> **Exercise brief**
Look below for the line with "E_rxn to fully separated products: 0.72 eV". Extract that line and each one after it through the last, word for word.

····················

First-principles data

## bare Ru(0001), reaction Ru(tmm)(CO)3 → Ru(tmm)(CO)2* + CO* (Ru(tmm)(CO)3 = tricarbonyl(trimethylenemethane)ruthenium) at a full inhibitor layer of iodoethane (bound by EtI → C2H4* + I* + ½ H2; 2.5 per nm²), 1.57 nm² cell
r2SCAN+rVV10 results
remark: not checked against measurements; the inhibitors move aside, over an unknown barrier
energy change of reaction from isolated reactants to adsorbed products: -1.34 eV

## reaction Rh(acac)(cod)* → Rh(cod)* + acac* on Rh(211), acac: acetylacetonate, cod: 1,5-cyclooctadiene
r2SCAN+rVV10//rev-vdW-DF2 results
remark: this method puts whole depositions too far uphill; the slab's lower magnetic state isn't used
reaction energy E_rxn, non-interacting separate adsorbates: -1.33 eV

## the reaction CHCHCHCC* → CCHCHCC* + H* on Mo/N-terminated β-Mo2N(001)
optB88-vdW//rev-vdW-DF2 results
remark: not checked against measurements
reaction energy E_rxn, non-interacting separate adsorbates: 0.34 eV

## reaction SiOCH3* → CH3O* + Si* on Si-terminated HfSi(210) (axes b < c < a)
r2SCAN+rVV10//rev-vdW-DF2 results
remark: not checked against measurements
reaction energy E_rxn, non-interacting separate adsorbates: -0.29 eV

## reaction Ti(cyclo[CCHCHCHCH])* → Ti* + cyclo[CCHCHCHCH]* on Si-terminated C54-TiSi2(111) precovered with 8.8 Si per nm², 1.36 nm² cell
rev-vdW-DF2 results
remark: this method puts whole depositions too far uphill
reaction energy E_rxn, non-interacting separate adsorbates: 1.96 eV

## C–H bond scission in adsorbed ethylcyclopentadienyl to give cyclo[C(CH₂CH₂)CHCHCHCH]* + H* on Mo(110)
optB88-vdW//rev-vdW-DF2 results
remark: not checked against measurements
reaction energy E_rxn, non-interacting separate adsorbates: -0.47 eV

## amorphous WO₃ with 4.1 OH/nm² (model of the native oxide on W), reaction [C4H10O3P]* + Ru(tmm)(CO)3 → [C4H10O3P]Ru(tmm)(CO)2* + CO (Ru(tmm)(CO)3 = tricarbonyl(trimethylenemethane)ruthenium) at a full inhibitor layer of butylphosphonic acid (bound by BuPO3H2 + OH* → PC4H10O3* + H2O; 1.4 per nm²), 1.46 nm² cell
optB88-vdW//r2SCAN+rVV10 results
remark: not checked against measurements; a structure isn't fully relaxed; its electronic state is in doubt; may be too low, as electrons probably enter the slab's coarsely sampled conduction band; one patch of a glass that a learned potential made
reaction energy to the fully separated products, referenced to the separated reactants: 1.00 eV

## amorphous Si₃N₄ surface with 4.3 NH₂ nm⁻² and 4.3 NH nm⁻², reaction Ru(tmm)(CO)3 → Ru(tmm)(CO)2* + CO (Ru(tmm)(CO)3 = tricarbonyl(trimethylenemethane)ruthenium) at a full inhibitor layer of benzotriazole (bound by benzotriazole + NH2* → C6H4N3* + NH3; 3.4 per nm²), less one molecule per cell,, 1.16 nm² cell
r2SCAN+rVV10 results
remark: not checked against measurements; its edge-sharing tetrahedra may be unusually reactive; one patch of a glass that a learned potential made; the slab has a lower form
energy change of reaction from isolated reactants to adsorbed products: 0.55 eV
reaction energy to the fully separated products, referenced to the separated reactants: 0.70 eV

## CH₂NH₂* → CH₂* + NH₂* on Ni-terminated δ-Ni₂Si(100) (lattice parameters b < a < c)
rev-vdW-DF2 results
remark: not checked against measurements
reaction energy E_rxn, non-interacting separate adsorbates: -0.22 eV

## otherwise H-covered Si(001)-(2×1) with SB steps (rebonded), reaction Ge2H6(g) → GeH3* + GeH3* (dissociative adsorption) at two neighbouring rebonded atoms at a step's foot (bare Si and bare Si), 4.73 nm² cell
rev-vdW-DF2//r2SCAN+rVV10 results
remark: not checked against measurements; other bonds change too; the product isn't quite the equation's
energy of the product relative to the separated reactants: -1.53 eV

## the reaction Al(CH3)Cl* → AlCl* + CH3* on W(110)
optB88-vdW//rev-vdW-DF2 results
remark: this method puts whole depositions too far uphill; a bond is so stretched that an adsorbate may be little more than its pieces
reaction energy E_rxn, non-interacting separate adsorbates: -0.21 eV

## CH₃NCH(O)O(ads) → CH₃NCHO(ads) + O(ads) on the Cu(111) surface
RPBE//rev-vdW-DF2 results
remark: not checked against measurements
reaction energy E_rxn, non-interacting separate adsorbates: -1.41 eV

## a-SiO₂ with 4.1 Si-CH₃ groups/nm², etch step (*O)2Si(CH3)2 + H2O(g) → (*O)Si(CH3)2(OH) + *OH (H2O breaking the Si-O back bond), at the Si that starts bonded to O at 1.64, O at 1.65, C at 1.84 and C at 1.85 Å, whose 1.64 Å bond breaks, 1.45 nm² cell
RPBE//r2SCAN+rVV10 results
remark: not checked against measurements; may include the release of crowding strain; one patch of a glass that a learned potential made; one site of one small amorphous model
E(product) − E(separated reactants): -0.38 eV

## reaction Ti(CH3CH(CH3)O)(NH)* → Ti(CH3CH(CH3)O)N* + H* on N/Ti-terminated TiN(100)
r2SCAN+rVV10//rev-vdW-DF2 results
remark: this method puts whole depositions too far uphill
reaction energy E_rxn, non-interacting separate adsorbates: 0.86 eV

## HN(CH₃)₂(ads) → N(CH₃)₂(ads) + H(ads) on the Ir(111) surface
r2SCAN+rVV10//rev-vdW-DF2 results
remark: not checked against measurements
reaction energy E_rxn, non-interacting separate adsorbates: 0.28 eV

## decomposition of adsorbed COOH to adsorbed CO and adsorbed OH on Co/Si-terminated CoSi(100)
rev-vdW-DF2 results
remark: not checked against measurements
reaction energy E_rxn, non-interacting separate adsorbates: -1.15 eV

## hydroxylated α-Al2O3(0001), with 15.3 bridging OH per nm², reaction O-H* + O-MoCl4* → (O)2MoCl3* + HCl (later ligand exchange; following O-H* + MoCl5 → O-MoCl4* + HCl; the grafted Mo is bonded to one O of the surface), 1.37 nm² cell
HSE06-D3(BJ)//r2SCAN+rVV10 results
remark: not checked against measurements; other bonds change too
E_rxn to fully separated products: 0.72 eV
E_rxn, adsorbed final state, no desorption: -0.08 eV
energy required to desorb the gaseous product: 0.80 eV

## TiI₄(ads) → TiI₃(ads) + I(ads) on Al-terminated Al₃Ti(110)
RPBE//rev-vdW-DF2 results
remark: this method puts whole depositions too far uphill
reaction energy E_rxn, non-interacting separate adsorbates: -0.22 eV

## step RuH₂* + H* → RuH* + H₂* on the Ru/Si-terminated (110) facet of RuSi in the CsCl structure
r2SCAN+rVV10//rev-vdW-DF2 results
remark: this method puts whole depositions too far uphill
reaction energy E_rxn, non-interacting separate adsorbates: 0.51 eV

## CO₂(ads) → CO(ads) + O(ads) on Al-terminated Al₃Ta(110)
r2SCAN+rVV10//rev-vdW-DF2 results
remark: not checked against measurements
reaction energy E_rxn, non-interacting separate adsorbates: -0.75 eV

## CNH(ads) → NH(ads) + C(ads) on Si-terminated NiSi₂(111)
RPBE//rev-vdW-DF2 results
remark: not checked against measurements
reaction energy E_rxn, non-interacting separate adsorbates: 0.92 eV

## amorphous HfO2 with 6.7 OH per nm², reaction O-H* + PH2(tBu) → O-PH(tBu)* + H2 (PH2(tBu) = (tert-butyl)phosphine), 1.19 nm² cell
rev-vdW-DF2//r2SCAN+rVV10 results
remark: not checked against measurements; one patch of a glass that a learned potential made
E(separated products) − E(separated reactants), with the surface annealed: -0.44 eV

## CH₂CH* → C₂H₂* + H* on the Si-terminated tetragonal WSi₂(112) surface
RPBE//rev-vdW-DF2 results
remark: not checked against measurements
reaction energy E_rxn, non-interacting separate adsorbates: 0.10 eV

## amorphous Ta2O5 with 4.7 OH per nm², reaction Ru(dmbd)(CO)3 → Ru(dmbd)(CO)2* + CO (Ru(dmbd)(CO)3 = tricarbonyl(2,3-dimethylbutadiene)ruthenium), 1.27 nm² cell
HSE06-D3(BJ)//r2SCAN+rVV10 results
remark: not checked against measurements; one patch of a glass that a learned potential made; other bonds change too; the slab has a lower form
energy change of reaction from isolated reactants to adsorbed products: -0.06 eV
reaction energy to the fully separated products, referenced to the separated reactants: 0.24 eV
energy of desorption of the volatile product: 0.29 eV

····················

> **Response**
E_rxn to fully separated products: 0.72 eV
E_rxn, adsorbed final state, no desorption: -0.08 eV
energy required to desorb the gaseous product: 0.80 eV

## TiI₄(ads) → TiI₃(ads) + I(ads) on Al-terminated Al₃Ti(110)
RPBE//rev-vdW-DF2 results
remark: this method puts whole depositions too far uphill
reaction energy E_rxn, non-interacting separate adsorbates: -0.22 eV

## step RuH₂* + H* → RuH* + H₂* on the Ru/Si-terminated (110) facet of RuSi in the CsCl structure
r2SCAN+rVV10//rev-vdW-DF2 results
remark: this method puts whole depositions too far uphill
reaction energy E_rxn, non-interacting separate adsorbates: 0.51 eV

## CO₂(ads) → CO(ads) + O(ads) on Al-terminated Al₃Ta(110)
r2SCAN+rVV10//rev-vdW-DF2 results
remark: not checked against measurements
reaction energy E_rxn, non-interacting separate adsorbates: -0.75 eV

## CNH(ads) → NH(ads) + C(ads) on Si-terminated NiSi₂(111)
RPBE//rev-vdW-DF2 results
remark: not checked against measurements
reaction energy E_rxn, non-interacting separate adsorbates: 0.92 eV

## amorphous HfO2 with 6.7 OH per nm², reaction O-H* + PH2(tBu) → O-PH(tBu)* + H2 (PH2(tBu) = (tert-butyl)phosphine), 1.19 nm² cell
rev-vdW-DF2//r2SCAN+rVV10 results
remark: not checked against measurements; one patch of a glass that a learned potential made
E(separated products) − E(separated reactants), with the surface annealed: -0.44 eV

## CH₂CH* → C₂H₂* + H* on the Si-terminated tetragonal WSi₂(112) surface
RPBE//rev-vdW-DF2 results
remark: not checked against measurements
reaction energy E_rxn, non-interacting separate adsorbates: 0.10 eV

## amorphous Ta2O5 with 4.7 OH per nm², reaction Ru(dmbd)(CO)3 → Ru(dmbd)(CO)2* + CO (Ru(dmbd)(CO)3 = tricarbonyl(2,3-dimethylbutadiene)ruthenium), 1.27 nm² cell
HSE06-D3(BJ)//r2SCAN+rVV10 results
remark: not checked against measurements; one patch of a glass that a learned potential made; other bonds change too; the slab has a lower form
energy change of reaction from isolated reactants to adsorbed products: -0.06 eV
reaction energy to the fully separated products, referenced to the separated reactants: 0.24 eV
energy of desorption of the volatile product: 0.29 eV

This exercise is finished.